Within the material below, transcribe exactly the lines from the one holding "- Co(CH₂CHCH)_ad on" through the one holding "- N₂ as a molecular", keeping both ends and skipping the rest.

_Supplied records_
════
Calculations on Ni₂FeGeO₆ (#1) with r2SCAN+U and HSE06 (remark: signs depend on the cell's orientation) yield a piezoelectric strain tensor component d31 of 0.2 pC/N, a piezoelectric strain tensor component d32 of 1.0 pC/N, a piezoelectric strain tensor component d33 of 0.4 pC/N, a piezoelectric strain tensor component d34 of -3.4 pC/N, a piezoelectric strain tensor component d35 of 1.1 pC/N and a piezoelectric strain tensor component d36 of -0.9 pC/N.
════
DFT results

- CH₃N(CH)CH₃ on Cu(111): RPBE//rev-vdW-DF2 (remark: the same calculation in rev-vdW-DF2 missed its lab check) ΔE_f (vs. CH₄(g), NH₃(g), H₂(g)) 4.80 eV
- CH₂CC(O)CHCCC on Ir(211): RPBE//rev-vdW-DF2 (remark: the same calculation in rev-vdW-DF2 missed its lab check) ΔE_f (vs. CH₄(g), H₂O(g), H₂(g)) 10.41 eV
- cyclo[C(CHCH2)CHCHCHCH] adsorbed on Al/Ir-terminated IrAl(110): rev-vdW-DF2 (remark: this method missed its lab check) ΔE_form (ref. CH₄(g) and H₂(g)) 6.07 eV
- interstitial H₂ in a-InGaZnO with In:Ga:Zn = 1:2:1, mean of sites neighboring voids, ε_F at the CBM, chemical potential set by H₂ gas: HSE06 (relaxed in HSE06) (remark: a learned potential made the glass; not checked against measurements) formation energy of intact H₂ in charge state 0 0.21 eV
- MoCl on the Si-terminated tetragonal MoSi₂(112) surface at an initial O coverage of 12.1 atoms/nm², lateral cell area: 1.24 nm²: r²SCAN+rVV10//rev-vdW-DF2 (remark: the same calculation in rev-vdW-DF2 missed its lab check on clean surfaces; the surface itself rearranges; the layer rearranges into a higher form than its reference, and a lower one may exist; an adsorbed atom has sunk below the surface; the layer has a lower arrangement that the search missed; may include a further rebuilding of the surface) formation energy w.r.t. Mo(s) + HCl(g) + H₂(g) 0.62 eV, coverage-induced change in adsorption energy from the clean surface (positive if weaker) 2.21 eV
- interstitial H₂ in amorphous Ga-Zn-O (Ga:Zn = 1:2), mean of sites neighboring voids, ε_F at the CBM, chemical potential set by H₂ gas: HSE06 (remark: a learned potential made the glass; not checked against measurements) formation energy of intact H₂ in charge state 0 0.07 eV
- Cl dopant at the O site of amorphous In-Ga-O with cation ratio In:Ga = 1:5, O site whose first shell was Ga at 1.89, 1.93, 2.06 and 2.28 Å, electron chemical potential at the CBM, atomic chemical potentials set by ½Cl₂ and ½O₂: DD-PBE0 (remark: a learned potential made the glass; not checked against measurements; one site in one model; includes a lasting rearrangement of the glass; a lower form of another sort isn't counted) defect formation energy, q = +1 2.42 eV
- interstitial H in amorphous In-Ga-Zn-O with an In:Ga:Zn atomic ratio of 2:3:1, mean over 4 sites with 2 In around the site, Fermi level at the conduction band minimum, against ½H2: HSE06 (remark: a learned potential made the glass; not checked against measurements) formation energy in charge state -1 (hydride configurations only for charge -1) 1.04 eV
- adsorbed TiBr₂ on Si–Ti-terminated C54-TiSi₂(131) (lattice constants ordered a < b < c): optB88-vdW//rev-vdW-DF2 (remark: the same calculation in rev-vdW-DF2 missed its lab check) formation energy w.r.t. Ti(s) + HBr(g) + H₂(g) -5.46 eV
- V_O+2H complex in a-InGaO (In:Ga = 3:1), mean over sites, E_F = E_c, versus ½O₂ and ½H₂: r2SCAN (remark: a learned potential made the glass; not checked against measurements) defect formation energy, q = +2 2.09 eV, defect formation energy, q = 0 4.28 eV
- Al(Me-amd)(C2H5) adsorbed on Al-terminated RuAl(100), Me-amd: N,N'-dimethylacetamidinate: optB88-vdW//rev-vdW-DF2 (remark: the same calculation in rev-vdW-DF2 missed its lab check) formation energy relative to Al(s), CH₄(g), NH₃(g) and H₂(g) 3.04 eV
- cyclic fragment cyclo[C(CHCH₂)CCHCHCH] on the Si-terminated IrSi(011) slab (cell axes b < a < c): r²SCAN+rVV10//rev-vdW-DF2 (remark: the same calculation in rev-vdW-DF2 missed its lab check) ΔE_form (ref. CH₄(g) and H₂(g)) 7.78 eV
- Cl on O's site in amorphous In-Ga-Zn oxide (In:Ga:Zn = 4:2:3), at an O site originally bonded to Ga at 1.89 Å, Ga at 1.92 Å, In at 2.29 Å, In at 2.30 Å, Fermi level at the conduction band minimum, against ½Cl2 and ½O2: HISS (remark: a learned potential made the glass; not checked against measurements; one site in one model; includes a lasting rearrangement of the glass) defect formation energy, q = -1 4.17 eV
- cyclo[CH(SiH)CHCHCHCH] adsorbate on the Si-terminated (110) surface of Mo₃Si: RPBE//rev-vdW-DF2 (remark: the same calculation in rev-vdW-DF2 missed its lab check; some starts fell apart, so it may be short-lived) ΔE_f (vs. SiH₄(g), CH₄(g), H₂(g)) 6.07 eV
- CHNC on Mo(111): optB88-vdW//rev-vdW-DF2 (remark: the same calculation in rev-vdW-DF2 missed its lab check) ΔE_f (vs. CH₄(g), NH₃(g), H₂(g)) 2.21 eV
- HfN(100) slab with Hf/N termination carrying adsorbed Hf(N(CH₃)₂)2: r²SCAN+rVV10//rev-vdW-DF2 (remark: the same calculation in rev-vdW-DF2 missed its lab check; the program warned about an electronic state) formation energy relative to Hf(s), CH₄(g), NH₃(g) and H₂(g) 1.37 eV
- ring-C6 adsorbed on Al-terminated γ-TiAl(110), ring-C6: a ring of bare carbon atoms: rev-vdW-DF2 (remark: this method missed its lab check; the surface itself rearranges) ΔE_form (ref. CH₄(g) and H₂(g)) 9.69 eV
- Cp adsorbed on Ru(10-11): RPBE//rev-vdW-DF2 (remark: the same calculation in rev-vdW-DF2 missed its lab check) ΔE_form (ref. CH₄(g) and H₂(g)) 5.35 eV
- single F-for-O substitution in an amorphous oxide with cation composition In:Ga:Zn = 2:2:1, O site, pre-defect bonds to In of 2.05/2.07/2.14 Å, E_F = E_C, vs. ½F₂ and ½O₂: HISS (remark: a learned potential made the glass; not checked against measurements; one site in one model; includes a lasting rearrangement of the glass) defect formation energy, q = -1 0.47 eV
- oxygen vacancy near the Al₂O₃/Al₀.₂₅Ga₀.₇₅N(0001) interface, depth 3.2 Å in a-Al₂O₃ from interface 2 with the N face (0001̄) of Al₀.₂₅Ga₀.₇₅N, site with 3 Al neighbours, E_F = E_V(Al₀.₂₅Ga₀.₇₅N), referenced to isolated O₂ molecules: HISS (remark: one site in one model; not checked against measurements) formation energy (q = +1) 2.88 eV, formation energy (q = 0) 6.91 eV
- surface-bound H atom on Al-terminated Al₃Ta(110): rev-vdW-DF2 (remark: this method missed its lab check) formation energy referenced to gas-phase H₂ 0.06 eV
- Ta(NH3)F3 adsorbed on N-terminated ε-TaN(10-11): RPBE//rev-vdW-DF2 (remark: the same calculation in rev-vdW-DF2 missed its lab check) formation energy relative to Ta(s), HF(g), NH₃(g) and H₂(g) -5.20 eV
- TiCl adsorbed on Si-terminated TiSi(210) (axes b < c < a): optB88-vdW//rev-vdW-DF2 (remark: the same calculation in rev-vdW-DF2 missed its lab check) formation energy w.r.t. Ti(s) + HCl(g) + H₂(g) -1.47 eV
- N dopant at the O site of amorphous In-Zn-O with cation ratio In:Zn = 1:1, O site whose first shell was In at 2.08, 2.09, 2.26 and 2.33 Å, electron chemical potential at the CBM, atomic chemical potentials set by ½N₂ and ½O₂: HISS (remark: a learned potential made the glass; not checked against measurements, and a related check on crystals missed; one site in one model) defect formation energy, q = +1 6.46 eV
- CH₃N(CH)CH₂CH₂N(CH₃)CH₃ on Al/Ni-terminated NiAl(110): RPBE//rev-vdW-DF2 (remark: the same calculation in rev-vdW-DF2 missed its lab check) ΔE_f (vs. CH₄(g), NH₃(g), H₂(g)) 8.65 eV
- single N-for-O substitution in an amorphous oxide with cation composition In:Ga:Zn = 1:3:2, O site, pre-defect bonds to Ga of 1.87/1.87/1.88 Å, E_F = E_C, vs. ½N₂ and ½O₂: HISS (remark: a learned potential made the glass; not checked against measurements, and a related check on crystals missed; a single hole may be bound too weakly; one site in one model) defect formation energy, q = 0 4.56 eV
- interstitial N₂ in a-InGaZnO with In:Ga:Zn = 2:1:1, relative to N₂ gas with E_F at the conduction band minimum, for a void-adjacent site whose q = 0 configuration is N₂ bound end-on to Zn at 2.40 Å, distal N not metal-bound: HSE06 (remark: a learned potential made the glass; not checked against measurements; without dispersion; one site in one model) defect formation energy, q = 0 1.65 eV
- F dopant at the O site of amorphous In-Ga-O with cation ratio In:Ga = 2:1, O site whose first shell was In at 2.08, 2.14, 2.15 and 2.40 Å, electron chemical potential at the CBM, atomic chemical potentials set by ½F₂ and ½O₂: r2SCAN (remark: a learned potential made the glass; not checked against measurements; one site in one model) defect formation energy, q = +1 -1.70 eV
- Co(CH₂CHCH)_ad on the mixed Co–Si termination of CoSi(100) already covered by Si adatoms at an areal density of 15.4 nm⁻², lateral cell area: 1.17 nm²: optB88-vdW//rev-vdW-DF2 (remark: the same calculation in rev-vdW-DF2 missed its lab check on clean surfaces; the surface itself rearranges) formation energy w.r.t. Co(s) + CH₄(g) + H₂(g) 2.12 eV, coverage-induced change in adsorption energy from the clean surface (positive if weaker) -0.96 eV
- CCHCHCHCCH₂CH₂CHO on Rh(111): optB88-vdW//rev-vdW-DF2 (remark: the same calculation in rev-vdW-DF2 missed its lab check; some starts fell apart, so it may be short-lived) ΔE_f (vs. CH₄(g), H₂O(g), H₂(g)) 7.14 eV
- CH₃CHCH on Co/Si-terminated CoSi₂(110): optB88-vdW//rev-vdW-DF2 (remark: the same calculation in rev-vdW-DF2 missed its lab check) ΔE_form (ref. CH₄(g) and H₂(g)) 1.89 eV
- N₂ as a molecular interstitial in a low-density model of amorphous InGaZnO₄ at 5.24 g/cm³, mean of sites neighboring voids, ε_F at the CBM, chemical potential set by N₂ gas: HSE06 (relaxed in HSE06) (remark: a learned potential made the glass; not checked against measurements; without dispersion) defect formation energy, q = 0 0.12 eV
════
_Response to this exercise_
- Co(CH₂CHCH)_ad on the mixed Co–Si termination of CoSi(100) already covered by Si adatoms at an areal density of 15.4 nm⁻², lateral cell area: 1.17 nm²: optB88-vdW//rev-vdW-DF2 (remark: the same calculation in rev-vdW-DF2 missed its lab check on clean surfaces; the surface itself rearranges) formation energy w.r.t. Co(s) + CH₄(g) + H₂(g) 2.12 eV, coverage-induced change in adsorption energy from the clean surface (positive if weaker) -0.96 eV
- CCHCHCHCCH₂CH₂CHO on Rh(111): optB88-vdW//rev-vdW-DF2 (remark: the same calculation in rev-vdW-DF2 missed its lab check; some starts fell apart, so it may be short-lived) ΔE_f (vs. CH₄(g), H₂O(g), H₂(g)) 7.14 eV
- CH₃CHCH on Co/Si-terminated CoSi₂(110): optB88-vdW//rev-vdW-DF2 (remark: the same calculation in rev-vdW-DF2 missed its lab check) ΔE_form (ref. CH₄(g) and H₂(g)) 1.89 eV
- N₂ as a molecular interstitial in a low-density model of amorphous InGaZnO₄ at 5.24 g/cm³, mean of sites neighboring voids, ε_F at the CBM, chemical potential set by N₂ gas: HSE06 (relaxed in HSE06) (remark: a learned potential made the glass; not checked against measurements; without dispersion) defect formation energy, q = 0 0.12 eV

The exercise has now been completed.